§ WHAT THE TASK ASKS
Using the entries below, write out the line with "Al 10.356 6.57 8.388", the line with "N 3.508 3.053 10.613", and every line in between, exactly as each is written.

[Records excerpted from a collection]
BEGIN

Relaxed surfaces of AsHf3N3 (P-31m)

Miller indices refer to the conventional cell with roughly a = 6.2 Å, c = 6.3 Å. A slab's termination, or an adsorbate's site, needn't be the most stable one. Unless it was free, the lattice is the bulk crystal's, which may come from another functional.

A (0001) slab (8 As, 24 Hf and 24 N atoms), relaxed in r2SCAN:
56
Lattice="6.1875 0 0 0 10.7171 0 0 0 28.4219" pbc="T T F"
As 0.146 3.535 7.607
As 0.146 7.183 7.607
N 4.281 0 9.206
Hf 5.285 5.359 9.384
Hf 5.258 1.845 9.493
Hf 5.258 8.872 9.493
Hf 1.953 3.573 9.622
Hf 1.953 7.144 9.622
Hf 2.271 0 9.759
N 4.011 3.497 9.86
N 4.011 7.22 9.86
N 1.155 1.671 9.962
N 1.155 9.046 9.962
N 1.015 5.359 10.106
N 5.215 1.673 11.675
N 5.023 5.359 11.711
N 5.215 9.044 11.675
N 2.296 0 11.782
N 2.038 3.598 11.799
N 2.038 7.119 11.799
Hf 4.137 3.48 12.063
Hf 4.137 7.237 12.063
Hf 1.115 1.821 12.22
Hf 0.872 5.359 12.241
Hf 1.115 8.896 12.22
Hf 4.173 0 12.534
As 3.123 1.864 14.237
As 6.159 3.495 14.184
As 6.159 7.223 14.184
As 3.123 8.853 14.237
Hf 5.108 5.359 15.888
Hf 2.222 0 16.181
Hf 1.979 3.537 16.202
Hf 1.979 7.18 16.202
Hf 5.144 1.878 16.359
Hf 5.144 8.839 16.359
N 1.056 1.76 16.623
N 0.798 5.359 16.64
N 1.056 8.957 16.623
N 4.258 0 16.711
N 4.066 3.686 16.747
N 4.066 7.031 16.747
N 2.079 0 18.315
N 1.939 3.688 18.46
N 1.939 7.029 18.46
N 5.271 1.862 18.562
N 5.271 8.856 18.562
Hf 0.823 5.359 18.663
Hf 1.14 1.786 18.8
Hf 1.14 8.931 18.8
Hf 4.023 3.513 18.929
Hf 4.023 7.204 18.929
Hf 3.996 0 19.038
N 5 5.359 19.216
As 2.948 1.824 20.814
As 2.948 8.893 20.814

A (0001) slab (4 As, 12 Hf and 12 N atoms), relaxed in r2SCAN with the first 8 atoms held:
28
Lattice="6.1875 0 0 -3.0938 5.3586 0 0 0 26.3799" pbc="T T F"
As 3.094 1.786 12.169
As 0 3.572 12.169
Hf 2.138 0 14.211
Hf -1.069 1.852 14.211
Hf 2.025 3.507 14.211
N 4.165 0 14.639
N 1.011 1.751 14.639
N -2.083 3.607 14.639
N 4.013 0 7.343
N 1.094 1.887 7.365
N -2.001 3.47 7.365
Hf -0.978 1.697 7.632
Hf 2.115 3.661 7.632
Hf -1.125 5.358 7.631
N 2.046 0 9.661
N -1.016 1.76 9.662
N 2.078 3.598 9.662
Hf 4.068 0 10.394
Hf 1.065 1.839 10.376
Hf -2.029 3.519 10.376
N 2.009 0 16.276
N -1.002 1.753 16.502
N 2.091 3.606 16.502
Hf 1.101 1.818 16.837
Hf -1.993 3.541 16.837
Hf 4.027 0 16.858
As 2.699 1.22 19.09
As -0.394 4.138 19.09

A (2-1-12) slab (10 As, 30 Hf and 30 N atoms), relaxed in r2SCAN:
70
Lattice="9.1281 0 0 0 10.7171 0 0 0 26.3726" pbc="T T F"
As 7.589 8.887 7.385
N 1.384 5.389 7.672
N 1.287 1.818 7.899
N 1.658 8.822 7.899
Hf 0.451 7.231 8.176
Hf 0.55 10.581 8.223
Hf 0.49 3.624 8.27
Hf 2.892 5.388 9.049
Hf 2.778 1.925 9.44
As 5.032 3.375 9.436
As 5.088 7.237 9.409
Hf 2.896 8.719 9.512
N 8.252 0.114 9.84
N 8.208 3.575 9.802
N 1.836 3.756 9.806
N 1.984 10.684 9.756
N 1.88 6.95 9.886
N 8.266 7.043 9.919
Hf 7.304 8.858 10.177
Hf 7.091 5.35 10.368
Hf 7.291 1.822 10.452
Hf 0.725 0.012 11.4
Hf 0.631 3.537 11.541
Hf 0.587 7.155 11.499
N 8.778 8.993 11.84
N 8.68 5.296 11.862
N 8.755 1.774 11.955
As 2.844 1.803 12.104
N 5.929 5.372 12.139
N 6.127 8.954 12.141
N 6.104 1.74 12.21
As 2.876 8.974 12.182
Hf 5.048 3.49 12.581
Hf 5.061 7.23 12.689
Hf 5.088 10.695 12.74
Hf 7.617 5.38 13.632
Hf 7.643 8.845 13.683
Hf 7.657 1.869 13.792
N 6.601 3.619 14.163
As 0.701 7.101 14.191
N 6.577 7.122 14.232
N 6.776 10.704 14.233
As 0.732 3.555 14.268
N 3.95 3.585 14.418
N 4.025 0.063 14.51
N 3.927 7.082 14.533
Hf 2.945 1.822 14.832
Hf 2.99 8.92 14.874
Hf 2.851 5.346 14.973
Hf 5.413 3.536 15.92
Hf 5.614 0.009 16.005
Hf 5.401 7.218 16.196
N 4.453 5.244 16.533
N 4.439 9.033 16.454
N 1.696 9.125 16.487
N 1.741 1.603 16.567
N 4.497 1.783 16.571
N 1.593 5.391 16.617
As 7.672 1.984 16.937
Hf 0.798 3.433 16.932
Hf 0.68 7.357 16.861
As 7.616 8.839 16.964
Hf 0.684 10.688 17.324
Hf 3.087 1.735 18.102
Hf 3.027 5.495 18.15
Hf 3.125 8.844 18.197
N 2.29 3.541 18.474
N 1.918 7.254 18.474
N 2.193 10.687 18.7
As 5.116 7.189 18.987
Relaxed structures: amorphous Al38Ba24Si21La17 oxynitride with 38% N

A learned potential made each cell by melting and quenching, and DFT then relaxed it at 0 K.

A cell of the glass, with its volume free (Al17Ba11La8N21O35Si9), relaxed in r2SCAN+rVV10:
101
Lattice="11.4953 0 0 0 11.4953 0 0 0 11.4953" pbc="T T T"
O 6.904 7.097 0.122
Al 10.288 6.437 0.193
O 4.102 8.72 0.323
N 7.248 9.806 0.357
Ba 3.843 6.235 0.456
Si 8.525 3.979 0.628
Si 8.058 8.291 0.606
N 0.649 6.554 0.671
O 9.585 2.743 0.792
O 1.071 11.234 0.806
Ba 3.674 11.239 0.881
Si 4.635 2.631 0.951
N 2.956 2.329 1.059
O 9.341 5.323 1.105
La 7.942 1.014 1.715
O 5.63 1.458 1.678
N 4.702 4.08 1.795
Ba 0.01 9.077 1.772
O 7.569 3.713 1.963
N 0.858 4.053 2.027
Si 1.079 5.743 2.187
N 8.365 8.124 2.266
Al 2.844 3.835 2.371
Ba 5.523 9.029 2.55
Al 6.144 4.536 2.712
N 2.739 5.912 2.694
O 6.191 6.293 2.925
Ba 1.063 1.094 2.998
La 10.182 4.016 3.124
O 10.025 10.577 3.18
Al 7.742 6.892 3.471
O 3.728 10.834 3.489
N 0.336 6.534 3.608
Al 8.604 9.331 3.585
N 9.642 1.743 3.803
O 2.854 3.094 3.996
N 7.703 10.967 4.024
Al 2.148 6.914 4.086
Si 9.279 0.16 4.254
O 1.017 10.23 4.315
O 6.138 4.067 4.409
Ba 4.976 1.598 4.46
N 8.705 5.699 4.562
O 7.234 8.266 4.596
O 2.936 8.36 4.823
O 9.854 8.584 4.781
Al 2.728 10.202 4.771
N 0.246 3.813 5.236
Al 11.086 9.791 5.227
Al 0.307 5.614 5.267
Ba 4.944 6.414 5.299
Al 2.12 3.78 5.443
Al 7.443 4.599 5.46
O 2.164 5.747 5.558
Al 9.485 7.05 5.616
N 9.941 11.201 5.83
La 10.319 2.22 6.129
O 7.927 3.076 6.214
O 3.054 11.406 6.159
La 7.538 9.984 6.37
O 10.9 6.453 6.499
O 6.566 0.773 6.647
N 2.958 3.024 6.877
N 6.822 5.529 6.872
O 0.179 9.493 6.916
O 8.569 7.724 7.018
O 0.594 0.978 7.196
Al 2.314 1.321 7.166
Si 7.398 2.002 7.369
O 6.009 8.141 7.416
Al 11.023 11.084 7.423
Ba 2.042 7.77 7.46
Si 7.15 6.979 7.564
La 4.732 11.335 8.143
N 8.866 1.773 8.164
Ba 9.264 4.634 8.372
O 6.273 2.576 8.477
O 3.638 9.402 8.667
O 2.961 1.077 8.837
La 3.992 3.729 8.904
N 7.629 10.33 8.986
O 7.673 6.775 9.134
La 9.79 8.588 9.085
N 10.483 10.875 9.134
Al 8.906 0.317 9.258
O 0.812 7.751 9.696
O 5.207 5.68 9.777
O 2.08 5.296 9.956
La 5.358 8.511 9.972
Ba 1.479 10.452 9.958
Al 6.856 2.503 10.204
O 10.864 5.607 10.156
O 5.371 11.003 10.34
Al 6.847 5.784 10.393
Si 0.887 6.291 10.44
Si 7.017 10.867 10.537
N 7.744 0.936 10.737
N 7.711 4.147 10.651
O 5.194 2.666 10.862
Ba 0.7 2.705 11.27
N 9.544 8.028 11.299

A cell of the glass, with its volume free (Al17Ba11La7N22O34Si10), relaxed in r2SCAN+rVV10:
101
Lattice="11.6205 0 0 0 11.6205 0 0 0 11.6205" pbc="T T T"
O 8.684 7.76 0.157
La 10.02 9.717 0.159
Ba 3.774 4.724 0.298
N 1.495 11.452 0.328
Ba 7.932 4.159 0.536
O 0.527 8.89 0.611
O 1.084 2.832 0.721
La 6.337 7.951 0.708
O 2.108 6.583 0.971
O 3.755 1.826 1.105
O 9.96 5.609 1.132
Al 2.061 1.374 1.186
O 3.012 9.41 1.284
Si 1.356 10.076 1.355
O 6.357 10.289 1.46
Al 9.205 0.819 1.642
Si 9.13 6.918 1.597
O 7.933 1.942 1.939
O 5.751 4.229 2.025
Al 3.115 7.544 2.036
N 4.784 6.831 2.118
O 10.779 1.394 2.186
N 9.116 10.721 2.249
Al 0.293 2.807 2.308
N 7.588 6.377 2.349
N 9.978 7.99 2.538
La 5.77 1.887 2.692
Si 5.92 5.707 2.707
N 0.415 10.409 2.811
Al 7.46 10.354 2.885
N 1.481 1.449 3.006
Ba 0.297 6.316 3.021
Si 0.086 0.424 3.299
Al 10.218 9.606 3.266
O 11.468 3.945 3.457
O 2.53 7.911 3.634
Ba 4.515 9.844 3.668
O 6.682 11.537 3.941
O 7.258 8.844 3.984
Al 7.512 6.957 4.174
N 6.089 5.707 4.401
O 3.923 0.701 4.455
Al 2.391 1.648 4.563
N 10.939 0.628 4.766
N 5.915 2.764 4.901
N 9.872 9.702 5.09
O 2.79 3.139 5.37
Ba 10.353 3.111 5.55
Si 6.296 4.356 5.476
Al 8.305 8.893 5.567
Ba 1.272 9.159 5.56
N 8.224 7.126 5.838
O 1.852 0.568 5.928
O 7.911 4.271 5.939
Si 10.302 11.149 5.851
La 6.637 0.798 6.028
Ba 4.097 6.814 5.967
Al 3.545 0.054 6.139
Al 4.401 2.865 6.057
N 3.894 9.916 6.263
O 1.403 6.706 6.642
O 8.982 0.193 6.717
N 5.08 4.452 6.739
Al 8.766 5.653 6.727
O 10.57 5.714 6.66
O 7.423 9.774 6.862
N 4.359 1.32 7.239
N 11.362 10.851 7.21
Al 0.828 0.759 7.39
Si 0.03 6.591 7.517
O 0.127 2.367 7.594
Ba 2.151 4.173 7.911
O 11.15 8.163 7.917
Si 8.229 10.826 7.928
O 5.311 7.487 8.231
La 5.095 9.871 8.25
O 8.427 5.271 8.401
Si 10.833 9.755 8.407
N 6.99 0.107 8.581
N 1.79 0.604 8.941
Al 3.546 1.118 8.929
Ba 6.355 3.884 8.889
O 0.39 5.888 8.948
N 9.239 9.95 8.943
Ba 7.939 7.491 9.073
O 3.356 6.432 9.758
Si 4.892 7.077 9.798
O 0.043 9.966 9.808
O 3.747 2.663 9.873
O 2.56 9.467 10.043
Al 1.543 10.894 10.129
Ba 11.277 2.02 10.209
N 4.394 11.608 10.372
La 1.392 7.425 10.503
N 5.052 8.698 10.525
N 5.972 6.044 10.617
La 7.052 0.077 10.904
Al 4.5 1.662 11.146
Al 3.866 9.949 11.13
O 6.17 2.151 11.292
O 9.364 0.584 11.479

A cell of the glass, with its volume free (Al17Ba11La8N21O35Si9), relaxed in r2SCAN+rVV10:
101
Lattice="11.6535 0 0 0 11.6535 0 0 0 11.6535" pbc="T T T"
Al 0.952 3.034 0.047
N 5.367 2.555 0.192
N 10.848 8.442 0.235
Si 9.806 9.847 0.397
O 10.91 11.092 0.472
N 3.51 0.228 0.581
Si 0.925 8.023 0.597
O 1.861 9.389 0.586
Al 3.559 10.059 0.687
La 10.12 5.473 0.815
O 7.872 3.401 1.119
Al 4.872 1.272 1.434
N 0.627 1.598 1.35
N 1.395 4.209 1.413
N 8.564 10.005 1.517
Al 7.883 0.124 1.581
O 8.309 6.392 1.557
Ba 6.704 8.286 1.668
Al 2.294 0.831 1.854
N 0.93 7.025 1.922
Al 10.918 0.416 2.015
O 4.401 9.336 2.018
N 9.264 1.112 2.267
O 6.269 0.495 2.393
Al 8.947 2.867 2.44
Si 1.707 5.579 2.38
Al 0.307 3.097 2.497
N 10.376 3.944 2.503
O 3.399 5.664 2.465
O 3.628 1.824 2.666
O 2.039 11.22 3.106
Ba 10.222 8.453 3.278
Ba 6.78 5.121 3.389
O 11.144 10.991 3.362
Ba 3.013 8.026 3.669
O 8.13 3.186 4.007
O 1.319 5.301 3.974
O 0.694 2.49 4.08
La 3.125 3.56 4.243
Si 0.867 10.797 4.194
Ba 4.348 11.22 4.326
O 8.581 6.543 4.486
O 0.947 9.226 4.578
La 7.591 1.169 4.833
Ba 10.436 4.466 4.973
O 1.036 0.059 5.514
O 4.932 4.36 5.462
Al 0.79 1.788 5.7
N 5.515 1.51 5.796
N 9.354 8.861 5.76
Si 8.631 7.346 5.9
N 4.248 8.672 5.964
N 6.683 10.576 6.135
O 2.248 2.679 6.157
O 9.348 0.2 6.48
O 7.053 7.499 6.534
Al 5.975 8.929 6.461
Al 8.481 10.259 6.524
Al 5.366 3.097 6.732
Ba 0.263 7.942 6.693
N 11.168 2.328 6.926
O 9.476 6.372 6.954
Al 5.596 0.218 7.122
Ba 4.71 6.067 7.338
O 7.055 3.461 7.356
Al 3.741 9.491 7.52
Si 10.265 1.059 7.608
O 3.978 11.218 7.645
O 1.893 6.043 8.047
La 1.936 3.675 8.184
N 4.2 3.363 8.252
O 8.367 9.939 8.269
O 2.353 8.852 8.435
O 5.324 8.884 8.448
Ba 9.828 4.306 8.534
O 9.068 1.794 8.566
Al 7.336 2.311 8.649
N 6.248 0.858 8.728
N 10.988 0.032 8.83
N 11.08 8.803 9.034
Al 9.943 10.184 8.983
Ba 8.04 7.418 9.059
Al 2.359 7.191 9.31
La 4.171 1.574 9.835
N 4.052 6.909 9.927
La 1.195 10.287 9.929
Si 4.897 8.328 10.029
O 10.141 6.393 10.093
La 6.857 10.772 10.11
O 7.589 3.219 10.185
Si 11.119 7.681 10.273
O 2.193 2.865 10.473
O 9.148 10.119 10.573
N 1.113 7.352 10.654
O 4.178 9.678 10.675
O 6.366 8.304 10.766
La 9.927 1.378 10.869
O 11.066 3.404 10.857
N 7.632 0.885 11.532
Si 7.046 2.533 11.616
Ba 3.863 4.814 11.645

A cell of the glass, with its volume free (Al17Ba10La8N21O34Si9), relaxed in r2SCAN+rVV10:
99
Lattice="11.4072 0 0 0 11.4072 0 0 0 11.4072" pbc="T T T"
La 9 2.923 0.206
N 11.021 9.697 0.2
N 10.449 4.892 0.476
O 6.911 3.118 0.929
Al 5.73 4.382 0.912
N 0.643 7.286 0.892
La 8.533 10.244 0.91
O 6.62 5.89 0.996
Ba 2.41 3.183 1.069
Al 5.192 8.816 1.107
O 1.552 0.546 1.209
O 9.69 0.997 1.215
O 6.687 0.268 1.256
O 4.021 7.452 1.368
Si 0.105 8.874 1.623
N 4.34 10.282 1.731
N 6.869 8.482 1.868
N 4.378 1.613 2.058
Al 2.601 10.799 2.113
Si 5.291 0.195 2.209
O 4.523 4.585 2.208
Al 10.108 5.176 2.275
Si 7.046 6.846 2.305
N 1.475 9.317 2.517
N 8.714 6.459 2.585
N 10.12 9.017 2.65
O 9.502 3.59 2.832
La 2.299 7.014 2.805
La 7.554 1.903 3.15
Ba 11.362 1.365 3.377
Si 9.816 7.476 3.386
O 2.03 2.843 3.537
N 11.158 6.312 3.532
Al 3.381 1.683 3.564
Si 5.281 4.793 3.618
O 6.029 0.165 3.711
N 6.163 6.31 3.716
N 2.551 11.365 3.949
O 6.319 3.633 4.029
Al 1.494 9.837 4.32
Al 10.057 9.8 4.424
O 8.933 11.189 4.421
Ba 6.582 9.372 4.558
O 4.197 5.146 4.838
Ba 8.53 4.969 5.033
N 9.684 8.053 5.029
N 1.888 8.104 5.1
O 4.114 1.826 5.17
Al 0.114 7.214 5.171
N 0.084 10.443 5.321
Al 5.386 6.357 5.421
Al 3.25 0.326 5.644
O 8.29 2.244 5.569
Al 9.15 0.747 5.939
Ba 2.264 3.608 5.947
O 4.862 7.867 5.943
Al 3.345 8.682 6.146
O 4.133 10.31 6.185
O 10.688 1.415 6.464
O 6.509 5.639 6.53
O 11.293 6.27 6.6
Ba 6.053 1.823 6.71
Al 0.5 0.145 6.77
N 2.098 1.088 6.806
O 8.544 11.155 7.256
Ba 9.688 8.689 7.737
O 2.994 8.483 7.859
Ba 9.868 3.392 7.976
Si 6.869 6.164 8.05
O 7.218 7.79 8.039
O 0.854 4.142 8.176
La 1.322 6.527 8.225
O 8.235 5.385 8.498
Al 2.225 0.869 8.594
La 5.538 9.476 8.559
N 0.779 10.844 8.564
O 3.317 4.476 8.69
O 5.617 3.074 8.799
O 6.446 0.133 8.88
Al 2.253 9.754 8.876
Al 8.216 0.054 9
N 5.557 5.942 9.104
O 3.452 11.04 9.155
Si 4.9 4.4 9.289
Si 1.879 3.844 9.423
O 9.131 1.46 9.655
N 1.976 2.214 9.85
N 11.003 6.975 9.813
O 8.508 9.988 9.944
O 2.023 8.548 10.125
N 1.616 5.152 10.564
Ba 4.995 1.26 10.706
La 3.76 6.861 10.655
Ba 8.295 6.988 10.677
Al 0.401 8.353 10.711
O 5.283 8.703 10.7
La 0.071 0.424 10.849
O 4.616 4.262 10.947
Si 0.174 5.942 11.176

A cell of the glass, with its volume free (Al16Ba11La7N21O34Si10), relaxed in r2SCAN+rVV10:
99
Lattice="11.5707 0 0 0 11.5707 0 0 0 11.5707" pbc="T T T"
N 10.379 7.713 0.077
Al 8.503 8.03 0.142
Ba 2.931 7.698 0.234
O 4.916 5.561 0.261
Al 6.513 9.474 0.389
Al 6.661 5.515 0.702
La 0.18 3.242 1.022
N 5.258 10.677 1.026
Ba 3.574 1.316 1.24
N 10.359 4.941 1.424
N 7.383 8.381 1.627
Ba 10.827 10.68 1.664
O 1.985 3.179 2.244
O 1.34 9.096 2.191
La 3.93 4.665 2.433
Ba 8.185 3.453 2.486
N 6.535 5.506 2.538
La 0.014 6.877 2.456
Al 4.716 10.113 2.632
O 2.631 6.746 2.69
Al 6.481 7.272 2.801
O 10.781 2.029 2.964
N 4.637 2.641 3.095
Al 8.468 8.898 3.094
O 3.16 10.801 3.097
O 10.12 8.414 3.165
O 8.691 10.662 3.243
N 4.837 8.266 3.342
Si 1.869 9.817 3.562
O 5.949 10.484 3.858
Si 3.403 7.419 3.966
O 7.181 1.49 4.142
O 0.732 10.849 4.093
Al 7.457 11.365 4.229
N 7.336 8.079 4.327
Ba 2.116 1.575 4.409
Al 5.648 2.333 4.508
Al 10.522 2.512 4.606
O 0.105 5.941 4.582
Si 5.933 8.944 4.601
O 9.583 4.08 4.676
N 2.497 8.676 4.751
O 3.818 6.176 4.954
Si 10.847 4.882 5.463
O 0.23 3.465 5.552
Ba 7.716 5.805 5.567
O 6.458 3.475 5.652
O 9.954 1.425 5.837
O 4.489 1.65 5.752
Ba 10.349 10.436 5.849
N 7.702 10.947 5.996
N 5.349 9.212 6.153
Al 3.46 9.369 6.282
La 7.811 1.749 6.701
Ba 1.669 6.562 6.72
N 2.923 11.074 6.684
Ba 4.495 4.301 6.938
N 10.3 5.548 6.906
Si 6.456 10.326 6.909
Si 4.1 0.618 6.968
O 5.592 0.075 7.51
O 6.484 5.817 7.848
N 3.186 8.346 7.802
O 3.582 1.692 8.16
Ba 11.208 2.827 8.167
O 6.923 9.504 8.24
Al 10.356 6.57 8.388
O 0.126 0.24 8.517
La 5.257 7.687 8.584
O 8.625 2.605 8.662
O 1.624 4.569 8.807
La 1.805 10.019 8.761
N 9.525 8.153 8.869
O 9.192 11.119 8.852
O 5.661 2.982 9.198
N 0.455 7.419 9.228
Al 8.386 9.537 9.209
La 7.952 4.719 9.297
Si 4.369 2.01 9.55
O 4.062 5.29 9.455
Si 10.61 11.408 9.647
N 10.376 5.221 9.822
Al 0.586 5.708 9.967
Si 2.698 4.521 10.1
Si 10.788 8.302 10.086
O 11.195 9.94 10.247
O 4.853 0.636 10.289
Ba 7.672 1.06 10.577
N 3.508 3.053 10.613
Al 5.111 4.217 10.615
O 5.235 8.952 10.66
O 2.766 10.33 10.755
O 10.433 0.874 10.883
Al 4.46 10.555 10.937
N 8.027 9.704 10.973
N 1.756 5.259 11.303
N 7.98 6.281 11.255
O 6.721 3.843 11.413
Al 9.802 5.852 11.519

A cell of the glass, with its volume free (Al17Ba10La7N20O34Si9), relaxed in r2SCAN+rVV10:
97
Lattice="11.2994 0 0 0 11.2994 0 0 0 11.2994" pbc="T T T"
Al 8.705 4.098 0.034
O 6.513 0.837 0.107
O 1.666 2.457 0.116
O 6.836 4.78 0.554
Si 0.183 2.916 0.748
N 9.192 5.817 0.717
Si 7.509 6.298 0.654
O 0.47 7.289 0.963
Al 9.286 1.426 1.153
O 6.629 9.655 1.362
La 4.15 10.626 1.423
O 8.611 3.007 1.508
Al 6.994 0.035 1.589
O 11.036 1.532 1.593
O 0.526 4.032 1.859
N 4.111 3.363 2.02
O 6.975 6.845 2.102
O 8.602 0.218 2.242
Ba 4.514 6.175 2.191
O 10.963 9.443 2.182
Si 0.723 8.196 2.329
N 2.334 8.726 2.309
O 5.788 0.636 2.684
La 6.287 3.069 2.883
La 2.379 2.798 2.961
Ba 8.484 8.608 2.977
La 9.962 4.783 3.302
O 4.57 9.567 3.469
O 0.219 7.312 3.698
Si 3.011 9.239 3.797
Ba 10.739 0.111 3.995
O 2.342 10.746 4.278
N 8.072 3.958 4.525
O 0.746 4.118 4.651
N 5.091 4.692 4.751
O 2.886 8.09 4.915
La 6.195 10.934 4.925
N 5.98 2.004 5.163
O 9.479 6.802 5.176
Si 10.957 7.619 5.294
O 10.596 9.217 5.36
N 8.535 1.208 5.639
Si 7.558 2.577 5.585
Al 6.753 4.927 5.566
N 7.825 9.291 5.61
N 2.875 2.212 5.732
Al 4.702 3.165 5.745
Al 2.862 0.343 5.772
Al 1.091 2.957 5.91
Ba 2.787 5.704 5.911
O 11.103 1.838 5.995
Al 8.14 7.622 6.275
O 4.277 10.742 6.304
O 6.998 6.379 6.487
N 0.485 7.163 6.691
Al 9.29 9.714 6.662
Si 9.738 1.312 6.811
N 7.297 3.618 6.994
La 2.436 8.832 7.06
O 1.76 11.201 7.063
O 4.295 3.772 7.426
Ba 9.931 4.996 7.393
O 1.427 3.676 7.501
N 10.081 11.102 7.473
Al 2.945 2.694 7.684
N 9.165 8.11 7.853
N 9.477 2.404 8.121
Al 0.435 10.912 8.143
O 3.453 7.243 8.179
Al 11.01 7.848 8.323
Si 7.816 2.843 8.398
Ba 4.935 11.042 8.734
Ba 5.607 5.977 8.787
O 6.983 1.495 8.863
N 0.712 9.291 8.956
N 3.167 1.825 9.247
O 0.529 0.949 9.494
Al 8.345 8.466 9.539
O 11.088 6.501 9.558
Al 10.232 1.902 9.702
O 7.885 3.864 9.694
N 7.244 9.926 9.666
Ba 1.71 4.755 9.878
Al 7.664 0.337 10.086
Si 2.018 1.258 10.285
N 7.145 7.354 10.633
Ba 2.643 7.897 10.625
O 9.695 8.481 10.75
N 9.33 0.692 10.76
Ba 5.088 3.181 10.802
N 10.483 3.369 10.789
O 3.821 5.625 10.855
O 4.649 9.34 10.9
Al 6.383 9.001 11.024
Al 10.394 6.894 11.169
La 11.059 10.269 11.181
O 2.27 11.222 11.182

END

§ SOLVED EXERCISE
Al 10.356 6.57 8.388
O 0.126 0.24 8.517
La 5.257 7.687 8.584
O 8.625 2.605 8.662
O 1.624 4.569 8.807
La 1.805 10.019 8.761
N 9.525 8.153 8.869
O 9.192 11.119 8.852
O 5.661 2.982 9.198
N 0.455 7.419 9.228
Al 8.386 9.537 9.209
La 7.952 4.719 9.297
Si 4.369 2.01 9.55
O 4.062 5.29 9.455
Si 10.61 11.408 9.647
N 10.376 5.221 9.822
Al 0.586 5.708 9.967
Si 2.698 4.521 10.1
Si 10.788 8.302 10.086
O 11.195 9.94 10.247
O 4.853 0.636 10.289
Ba 7.672 1.06 10.577
N 3.508 3.053 10.613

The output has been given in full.